WORK REQUIRED - Below are entries. Pull out all lines containing "quadrupole".

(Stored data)
────
Calculated properties

When an isolated pair of neutral As and Ba atoms (lowest electronic state found, positive if the Ba end is positive) is calculated with scalar-relativistic r2SCAN, the dipole moment (1.3 Å apart) is 3.51 D, the dipole moment (1.4 Å apart) is 1.74 D, the dipole moment (1.5 Å apart) is 2.42 D, the dipole moment (1.6 Å apart) is 3.20 D, the dipole moment (1.8 Å apart) is 2.94 D and the dipole moment (2 Å apart) is 4.83 D.
When a Ga atom (bonded to 4 O at 1.80 to 1.91 Å) (the higher in coupling of 2 such) in amorphous mixed oxide of indium, gallium and zinc in the atomic proportions 2:1:1 (quenched sample no. 1, free of defects) is calculated with r2SCAN with semicore states (remark: such values missed their lab check; a learned potential made the glass), the quadrupole coupling C_Q of ⁷¹Ga is 20.8 MHz.
We ran PBEsol with a finer k-mesh on r2SCAN+rVV10 geometries on a short-circuited metal-insulator-metal stack of hexagonal wurtzite Al0.67Sc0.33N(0001) with SrO-terminated SrNbO3(001) on both sides (8 cation planes thick, ordered alloy with zigzag chains of the rarer cation, cubic perovskite SrNbO3 strained to fit the film, abrupt single-domain model) (remark: the same calculation in HSE06 missed its lab check; an electrode reconstructed; carriers spilled into the film in r2SCAN+rVV10, so barriers and fields reflect a pinned band edge, not the interface) and found that its electron barrier (interface that the polarization points away from) is 1.16 eV, its electron barrier (interface that the polarization points toward) is -0.96 eV, its hole barrier (interface that the polarization points away from) is 0.77 eV and its hole barrier (interface that the polarization points toward) is 2.88 eV.
When the gas-phase reaction Si(NMe2)3(OMe) → Si(NMe2)3 + OMe is calculated with ωB97M(2)//PBE0-D3(BJ) (remark: not checked against measurements), the bond dissociation enthalpy at 298 K is 508.6 kJ/mol.
We ran GGA-PBEsol on the band of the rock of CH3 bonded to N (the 3rd highest in wavenumber of 4 such; one mode per cell) at the reacting site before the step O-H* + O-SiMe2(NMe2)* → (O)2SiMe2* + HNMe2 (earlier: SiMe2(NMe2)2 binds at O-H and loses NMe2 as HNMe2) on amorphous SiO2 surface with 4.1 OH groups per nm² (cell area 1.5 nm²) (remark: not checked against measurements; one small patch, and a learned potential made the glass) and found that its infrared intensity (per cell, field normal to the surface) is 0.4 km/mol.
We ran r2SCAN with HSE06 band edges on Ba on Sn's site in rutile SnO2 (P42/mnm) (remark: the host's gap may be too narrow; the carriers probably lie mostly on the host's atoms) and found that its transition level above valence band (+2/0) is 0.64 eV, its transition level below conduction band (+2/0) is 2.21 eV, its transition level above valence band (0/-1) is 1.04 eV, its transition level below conduction band (0/-1) is 1.81 eV, its transition level above valence band (-1/-2) is 1.96 eV and its transition level below conduction band (-1/-2) is 0.89 eV.
When an H atom (neighbours Ga at 1.65 Å (which has 3 O), Zn at 1.94 Å (3 O); nearest O at 2.58 and 2.74 Å) at an O vacancy holding one H (charge 0; as H on metal; the missing O was bonded to 1 In, 1 Ga and 1 Zn; nearest metals Ga at 1.9 Å, Zn at 2.3 Å, In at 2.3 Å, Zn at 2.7 Å and In at 3.2 Å) in amorphous InGaZnO4 with a low mass density of 5.24 g cm⁻³ is calculated with r2SCAN meta-GGA (remark: not checked against measurements; a learned potential made the glass; it may ionize in a larger cell; this form is never the stable one in HSE06), the isotropic ¹H hyperfine coupling is 40.5 MHz, the principal ¹H hyperfine value (smallest in size) is 37.3 MHz, the principal ¹H hyperfine value (middle in size) is 38.8 MHz and the principal ¹H hyperfine value (largest in size) is 45.3 MHz.
We ran harmonic transition-state theory on r2SCAN+rVV10//rev-vdW-DF2 on the bond-breaking step that turns adsorbed CH3CH(CH3)NH into adsorbed CH3CH(CH3)N plus hydrogen adatom on Ni/Si-terminated NiSi(111) (remark: the same calculation in rev-vdW-DF2 missed its lab check on barriers) and found that its log10 of the forward rate constant in s⁻¹ (200 °C) is 6.0, its log10 of the forward rate constant in s⁻¹ (300 °C) is 7.2, its log10 of the forward rate constant in s⁻¹ (400 °C) is 8.0 and its log10 of the backward rate constant in s⁻¹ (300 °C, per site at unit coverages) is 3.4.
We ran r2SCAN+rVV10 on a polar o-phase (Pca21) ZrO2 (001) film with 6 layers of metal ions and vacuum on both sides (polar c axis, 2 H2O adsorbed on each surface per 27 Å² cell, surfaces labeled by the as-cut polarization) (remark: not checked against measurements; the film left that phase as it relaxed, and what it became depends on the search; sensitive to the arrangement of H) and found that its vacuum level at the polarization's positive face minus that at its negative face is -0.34 eV.
When AlH(CH3)2(ads) → AlH(CH3)(ads) + CH3(ads) on Al3Sc(111) (Al/Sc termination, Al precoverage 16.4 nm⁻²) (surface cell area 1.16 nm²) is calculated with harmonic transition-state theory on RPBE//rev-vdW-DF2 (remark: the surface itself rearranges; the layer rearranges into a lower form than its reference; an adsorbed state may be short-lived; counts from the reactant's rearranged layer), the log10 of the forward rate constant in s⁻¹ (200 °C) is 5.7, the log10 of the forward rate constant in s⁻¹ (300 °C) is 6.8 and the log10 of the forward rate constant in s⁻¹ (400 °C) is 7.5.
We ran ωB97M-V/SMD//B3LYP-D4 on the aqueous cleavage of the Sn-N bond of Sn(OH)3-NHSn(OH)3 (a cluster model of the oxidised surface of a nitride of Sn) by HCl (3 further explicit waters, etchant at 1 mol/L, its parts already together, a path on which the metal first binds the new group) (remark: this method missed its lab check; includes the metal's uptake of water; the metal may hold too few waters; forms with a further bridge, which can be much lower, were left out) and found that its Gibbs energy of the reactant complex relative to the separated reactants (25 °C) is -111.4 kJ/mol, its Gibbs energy of the first transition state relative to the separated reactants (Sn-Cl forms, 25 °C) is -93.6 kJ/mol, its Gibbs energy of the intermediate relative to the separated reactants (with the bond whole and a new group other than water on the metal, 25 °C) is -131.2 kJ/mol, its Gibbs energy of the second transition state relative to the separated reactants (Sn-N breaks, 25 °C) is -79.4 kJ/mol and its Gibbs energy of the product complex relative to the separated reactants (25 °C) is -126.8 kJ/mol.
When an H atom (neighbours In at 1.85 Å (which has 4 O), In at 1.97 Å (3 O); nearest O at 2.43 and 2.56 Å) at an O vacancy holding one H (charge -1; as H on metal; the missing O was bonded to 3 In; nearest metals In at 1.5 Å, In at 2.1 Å, In at 2.4 Å, Zn at 2.4 Å and In at 3.6 Å) in In-Zn-O in the amorphous phase (In:Zn at. ratio 2:1) is calculated with LAK on r2SCAN geometries (remark: such values missed their lab check, which had only other elements; a learned potential made the glass; it may ionize in a larger cell; metals trap two of the electrons, and in HSE06 such forms are almost never as stable as charge +1; includes a lasting rearrangement of the glass), the quadrupole coupling C_Q of ²H is 0.054 MHz and the field-gradient asymmetry η is 0.30.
────
RESULT FOR THIS TASK -
When a Ga atom (bonded to 4 O at 1.80 to 1.91 Å) (the higher in coupling of 2 such) in amorphous mixed oxide of indium, gallium and zinc in the atomic proportions 2:1:1 (quenched sample no. 1, free of defects) is calculated with r2SCAN with semicore states (remark: such values missed their lab check; a learned potential made the glass), the quadrupole coupling C_Q of ⁷¹Ga is 20.8 MHz.
When an H atom (neighbours In at 1.85 Å (which has 4 O), In at 1.97 Å (3 O); nearest O at 2.43 and 2.56 Å) at an O vacancy holding one H (charge -1; as H on metal; the missing O was bonded to 3 In; nearest metals In at 1.5 Å, In at 2.1 Å, In at 2.4 Å, Zn at 2.4 Å and In at 3.6 Å) in In-Zn-O in the amorphous phase (In:Zn at. ratio 2:1) is calculated with LAK on r2SCAN geometries (remark: such values missed their lab check, which had only other elements; a learned potential made the glass; it may ionize in a larger cell; metals trap two of the electrons, and in HSE06 such forms are almost never as stable as charge +1; includes a lasting rearrangement of the glass), the quadrupole coupling C_Q of ²H is 0.054 MHz and the field-gradient asymmetry η is 0.30.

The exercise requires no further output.